Please print all of the entries, matching them exactly.

──────── DATA PROVIDED ────────

{"formula": "Hf2ZrTiN4", "sg": "P-1", "case": "S substituting for N (next to 3 Hf, 1 Ti and 2 Zr), 1 in 16", "xc": "MACE-MPA-0 (machine-learned potential)", "substitution energy [eV]": 2.24}
{"formula": "Mg3Ca", "sg": "Fm-3m", "case": "Au on the Mg site (next to 8 Mg), on 1 of 24 sublattice sites", "xc": "r2SCAN", "substitution energy [eV]": -0.78}
{"formula": "MoNbS4", "sg": "P-6m2", "case": "Ta on the Nb site, +3% biaxial strain in the (0001) plane, 1/4 doping", "xc": "PBE+D3(BJ)", "substitution energy [eV]": -0.06}
{"formula": "Na2Ga2Se3", "sg": "C2/m", "case": "Cl substituting for Se (site 1 of 2), 1 in 12", "xc": "PBE+D3", "remark": "doubtful: it includes the strain energy of another functional's geometry", "substitution energy [eV]": 0.40}
{"formula": "Ta2NbN3", "sg": "Amm2", "case": "Cl substituting for N (next to 2 Nb and 4 Ta), 1 in 15", "xc": "MACE-MPA-0 (machine-learned potential)", "substitution energy [eV]": 4.17}
{"formula": "Al2GaSb3", "sg": "P3m1", "case": "Sn on the Sb site (next to 1 Al and 3 Ga), on 1 of 12 sublattice sites", "xc": "r2SCAN", "substitution energy [eV]": 0.97}
{"formula": "PdTiGe", "sg": "P-62m", "case": "Sn on the Ge site (next to 6 Pd and 3 Ti), on 1 of 9 sublattice sites", "xc": "PET-OMAD-S (machine-learned potential)", "substitution energy [eV]": 0.80}
{"formula": "Al2NP", "sg": "P3m1", "case": "O substituting for N (site 1 of 3), 1 in 9", "xc": "SevenNet-l3i5 (machine-learned potential)", "substitution energy [eV]": -2.25}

First-principles data

r²SCAN+rVV10 predicts that Na2PdF4 (P21/c) has a net moment of 0.00 μB/atom.
B3LYP-D3(BJ) saddle energies with OrbMol vibrations in transition-state theory gives BCl3 at a temperature of 120 °C a log10 of the selectivity for oxide of -4.71.
r²SCAN+rVV10 predicts that NbAs2 (C2/m) has a density of 7.45 g/cm³, an energy above competing phases of -90 meV/atom, a cohesive energy of 4.93 eV/atom and a states at Fermi level of 0.07 per eV per atom. When it is measured, the density is 7.41 g/cm³ (monoclinic).
DFT-r2SCAN gives LuNi2Ge2 (I4/mmm) a volume of 15.4 Å³/atom.
r²SCAN+rVV10 gives lead monobromide (I4/mmm) a density of 6.75 g/cm³, an energy above competing phases of 283 meV/atom, a cohesive energy of 2.78 eV/atom and a states at Fermi level of 0.22 per eV per atom.
r²SCAN+D4 predicts that 3R-moly disulfide (R3m) has a net moment of 0.00 μB/atom.
r²SCAN+rVV10 predicts that CrB-type LaGa (remark: the magnetic order is undecided) has a net moment of 0.06 μB/atom.
DFT-r2SCAN gives YScAl2O6 (Pmc21) an energy of formation of -3.58 eV/atom.
VASP (PBEsol) gives Ga-doped Ge with a doping level of 10^20.64 cm⁻³ and a growth temperature of 900 °C a log10 of the holes per cm³ of 20.64 and a log10 of the solubility per cm³ of 20.96.
r²SCAN+rVV10 gives Sr2ThC6 (C2/c) a volume of 17.8 Å³/atom.
HSE06, with the vacuum from r²SCAN+rVV10 gives the (021) facet of PbCu2O2 (C2/c) an ionisation energy by HSE06 of 4.88 eV and an electron affinity by HSE06 at the most stable face of 3.40 eV.
DFT-r2SCAN gives K2BeO2 (P21/c) a shear modulus of 14 GPa and a Young's modulus of 37 GPa.
DFT-r2SCAN predicts that BaPd5 (P6/mmm) has an energy of formation of -0.36 eV/atom.
DFT-HSE06 predicts that C (Fd-3m) has a calculated band gap of 5.30 eV. When it is measured, the band gap is 5.4 eV (diamond, 298 K).
DFT-r2SCAN predicts that LiBa2CaH7 (P1) has a net moment of 0.00 μB/atom.
VASP (PBEsol with hybrid band edges) gives Be-doped BP (10^17 cm⁻³) grown at 1100 °C with an anion share of 0.5 a log10 of the holes per cm³ of 16.93.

r²SCAN, of the electrons alone, at long wavelengths gives ferroelectric LiNbO3 in R3c a refractive index of 2.214 and a birefringence magnitude of 0.057. Experiment gives it a refractive index of 2.2 (at 1060 nm, 298 K) and a size of the birefringence of 0.086 (single crystal, at 633 nm).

DFT results

Ge₄SSeSn₄Te₆ (Cm) was studied in LDA (remark: doubtful: it includes the strain energy of another functional's geometry), where its energy of mixing from Sn2Ge2STe3 and Sn2Ge2SeTe3 in the Pm structure equals -0.022 meV/atom.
Calculated properties

When a solid solution of bismuth in copper at a temperature of 600 K is calculated with DFT-r2SCAN, the intergranular segregation free energy is -1.04 eV, the ΔE_seg (deepest site) is -1.52 eV and the solute misfit volume is 16.3 Å3. When Pb in Cu at 400 K is calculated with DFT-r2SCAN, the intergranular segregation free energy is -0.914 eV, the ΔE_seg (deepest site) is -1.33 eV and the solute misfit volume is 14.3 Å3.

Crystal & Space group & Method & Result \\
\hline
TiHfP & Pnma, No. 62 & DFT (r2SCAN) & distance between the nearest titanium and phosphorus atoms 2.50 Å; distance between the nearest hafnium and phosphorus atoms 2.68 Å \\
WNaCl$_{6}$ & C2/c, No. 15 & r2SCAN+U+rVV10 & distance between the nearest tungsten and chlorine atoms 2.30 Å; distance between the nearest sodium and chlorine atoms 2.93 Å \\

[DFT-PBEsol] spinel nickel orthogermanate, 4 GPa (remark: without LO-TO splitting): ω_max(Γ) = 694 1/cm
[DFT-HSE06] PtCuAgSb [F-43m] (remark: without LO-TO splitting): ω_max(Γ) = 136 1/cm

crystal  functional  remark  volume per cation [Å³]  excess energy over the monoclinic bulk crystal (space group P21/c) [meV per cation]
bulk tetragonal (P42/nmc) ZrO2  r2SCAN+rVV10  not checked against measurements  33.62  60.9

First-principles data

MS-B86bl predicts that BaAg2SnSe3Te (#1) (-3% equibiaxial strain in (001)) has a median energy of the optical transitions of 4.042 eV, an energy relative to the unstrained cell of 7.334 meV/atom and a mean in-plane stress, positive in tension of -1.221 GPa.

PBEsol predicts that Co3PdNi4 (C2/m) (at 2.5 GPa) has a longest distance from Co to its first shell of neighbours of 2.616 Å and a change in volume of -1.072 %.

r²SCAN+D3(BJ) predicts that C12H9NOS2 (P21/c) (remark: doubtful: two programs disagree under rVV10) has a lattice constant b of 7.191 Å.

r2SCAN gives MgNb2B6 (#191) a formation energy of -0.6 eV/atom.

r2SCAN gives Na3Ag3As2 (R-3m) (+2.4% uniaxial strain along [1-100]) a calculated band gap of 0.5 eV.

HSEsol predicts that V2MoS2Se4 (P3m1) has a magnetic moment of 0.2 μB/atom.

r2SCAN predicts that KBiSn2O6 (#146) has an electron effective mass of 0.61 m_e.

PET-OMat-S (machine-learned potential) predicts that Co3AgAl3 (#107) has a bulk modulus of 106 GPa.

DFT results

Compound  Space group  Functional  V/N [Å³ per atom]
rhombohedral GaLuO3  R3c  PBEsol  11.2
Pt2Ge  P63/mmc  r2SCAN  15.7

────────

RESPONSE:
{"formula": "Hf2ZrTiN4", "sg": "P-1", "case": "S substituting for N (next to 3 Hf, 1 Ti and 2 Zr), 1 in 16", "xc": "MACE-MPA-0 (machine-learned potential)", "substitution energy [eV]": 2.24}
{"formula": "Mg3Ca", "sg": "Fm-3m", "case": "Au on the Mg site (next to 8 Mg), on 1 of 24 sublattice sites", "xc": "r2SCAN", "substitution energy [eV]": -0.78}
{"formula": "MoNbS4", "sg": "P-6m2", "case": "Ta on the Nb site, +3% biaxial strain in the (0001) plane, 1/4 doping", "xc": "PBE+D3(BJ)", "substitution energy [eV]": -0.06}
{"formula": "Na2Ga2Se3", "sg": "C2/m", "case": "Cl substituting for Se (site 1 of 2), 1 in 12", "xc": "PBE+D3", "remark": "doubtful: it includes the strain energy of another functional's geometry", "substitution energy [eV]": 0.40}
{"formula": "Ta2NbN3", "sg": "Amm2", "case": "Cl substituting for N (next to 2 Nb and 4 Ta), 1 in 15", "xc": "MACE-MPA-0 (machine-learned potential)", "substitution energy [eV]": 4.17}
{"formula": "Al2GaSb3", "sg": "P3m1", "case": "Sn on the Sb site (next to 1 Al and 3 Ga), on 1 of 12 sublattice sites", "xc": "r2SCAN", "substitution energy [eV]": 0.97}
{"formula": "PdTiGe", "sg": "P-62m", "case": "Sn on the Ge site (next to 6 Pd and 3 Ti), on 1 of 9 sublattice sites", "xc": "PET-OMAD-S (machine-learned potential)", "substitution energy [eV]": 0.80}
{"formula": "Al2NP", "sg": "P3m1", "case": "O substituting for N (site 1 of 3), 1 in 9", "xc": "SevenNet-l3i5 (machine-learned potential)", "substitution energy [eV]": -2.25}

First-principles data

r²SCAN+rVV10 predicts that Na2PdF4 (P21/c) has a net moment of 0.00 μB/atom.
B3LYP-D3(BJ) saddle energies with OrbMol vibrations in transition-state theory gives BCl3 at a temperature of 120 °C a log10 of the selectivity for oxide of -4.71.
r²SCAN+rVV10 predicts that NbAs2 (C2/m) has a density of 7.45 g/cm³, an energy above competing phases of -90 meV/atom, a cohesive energy of 4.93 eV/atom and a states at Fermi level of 0.07 per eV per atom. When it is measured, the density is 7.41 g/cm³ (monoclinic).
DFT-r2SCAN gives LuNi2Ge2 (I4/mmm) a volume of 15.4 Å³/atom.
r²SCAN+rVV10 gives lead monobromide (I4/mmm) a density of 6.75 g/cm³, an energy above competing phases of 283 meV/atom, a cohesive energy of 2.78 eV/atom and a states at Fermi level of 0.22 per eV per atom.
r²SCAN+D4 predicts that 3R-moly disulfide (R3m) has a net moment of 0.00 μB/atom.
r²SCAN+rVV10 predicts that CrB-type LaGa (remark: the magnetic order is undecided) has a net moment of 0.06 μB/atom.
DFT-r2SCAN gives YScAl2O6 (Pmc21) an energy of formation of -3.58 eV/atom.
VASP (PBEsol) gives Ga-doped Ge with a doping level of 10^20.64 cm⁻³ and a growth temperature of 900 °C a log10 of the holes per cm³ of 20.64 and a log10 of the solubility per cm³ of 20.96.
r²SCAN+rVV10 gives Sr2ThC6 (C2/c) a volume of 17.8 Å³/atom.
HSE06, with the vacuum from r²SCAN+rVV10 gives the (021) facet of PbCu2O2 (C2/c) an ionisation energy by HSE06 of 4.88 eV and an electron affinity by HSE06 at the most stable face of 3.40 eV.
DFT-r2SCAN gives K2BeO2 (P21/c) a shear modulus of 14 GPa and a Young's modulus of 37 GPa.
DFT-r2SCAN predicts that BaPd5 (P6/mmm) has an energy of formation of -0.36 eV/atom.
DFT-HSE06 predicts that C (Fd-3m) has a calculated band gap of 5.30 eV. When it is measured, the band gap is 5.4 eV (diamond, 298 K).
DFT-r2SCAN predicts that LiBa2CaH7 (P1) has a net moment of 0.00 μB/atom.
VASP (PBEsol with hybrid band edges) gives Be-doped BP (10^17 cm⁻³) grown at 1100 °C with an anion share of 0.5 a log10 of the holes per cm³ of 16.93.

r²SCAN, of the electrons alone, at long wavelengths gives ferroelectric LiNbO3 in R3c a refractive index of 2.214 and a birefringence magnitude of 0.057. Experiment gives it a refractive index of 2.2 (at 1060 nm, 298 K) and a size of the birefringence of 0.086 (single crystal, at 633 nm).

DFT results

Ge₄SSeSn₄Te₆ (Cm) was studied in LDA (remark: doubtful: it includes the strain energy of another functional's geometry), where its energy of mixing from Sn2Ge2STe3 and Sn2Ge2SeTe3 in the Pm structure equals -0.022 meV/atom.
Calculated properties

When a solid solution of bismuth in copper at a temperature of 600 K is calculated with DFT-r2SCAN, the intergranular segregation free energy is -1.04 eV, the ΔE_seg (deepest site) is -1.52 eV and the solute misfit volume is 16.3 Å3. When Pb in Cu at 400 K is calculated with DFT-r2SCAN, the intergranular segregation free energy is -0.914 eV, the ΔE_seg (deepest site) is -1.33 eV and the solute misfit volume is 14.3 Å3.

Crystal & Space group & Method & Result \\
\hline
TiHfP & Pnma, No. 62 & DFT (r2SCAN) & distance between the nearest titanium and phosphorus atoms 2.50 Å; distance between the nearest hafnium and phosphorus atoms 2.68 Å \\
WNaCl$_{6}$ & C2/c, No. 15 & r2SCAN+U+rVV10 & distance between the nearest tungsten and chlorine atoms 2.30 Å; distance between the nearest sodium and chlorine atoms 2.93 Å \\

[DFT-PBEsol] spinel nickel orthogermanate, 4 GPa (remark: without LO-TO splitting): ω_max(Γ) = 694 1/cm
[DFT-HSE06] PtCuAgSb [F-43m] (remark: without LO-TO splitting): ω_max(Γ) = 136 1/cm

crystal  functional  remark  volume per cation [Å³]  excess energy over the monoclinic bulk crystal (space group P21/c) [meV per cation]
bulk tetragonal (P42/nmc) ZrO2  r2SCAN+rVV10  not checked against measurements  33.62  60.9

First-principles data

MS-B86bl predicts that BaAg2SnSe3Te (#1) (-3% equibiaxial strain in (001)) has a median energy of the optical transitions of 4.042 eV, an energy relative to the unstrained cell of 7.334 meV/atom and a mean in-plane stress, positive in tension of -1.221 GPa.

PBEsol predicts that Co3PdNi4 (C2/m) (at 2.5 GPa) has a longest distance from Co to its first shell of neighbours of 2.616 Å and a change in volume of -1.072 %.

r²SCAN+D3(BJ) predicts that C12H9NOS2 (P21/c) (remark: doubtful: two programs disagree under rVV10) has a lattice constant b of 7.191 Å.

r2SCAN gives MgNb2B6 (#191) a formation energy of -0.6 eV/atom.

r2SCAN gives Na3Ag3As2 (R-3m) (+2.4% uniaxial strain along [1-100]) a calculated band gap of 0.5 eV.

HSEsol predicts that V2MoS2Se4 (P3m1) has a magnetic moment of 0.2 μB/atom.

r2SCAN predicts that KBiSn2O6 (#146) has an electron effective mass of 0.61 m_e.

PET-OMat-S (machine-learned potential) predicts that Co3AgAl3 (#107) has a bulk modulus of 106 GPa.

DFT results

Compound  Space group  Functional  V/N [Å³ per atom]
rhombohedral GaLuO3  R3c  PBEsol  11.2
Pt2Ge  P63/mmc  r2SCAN  15.7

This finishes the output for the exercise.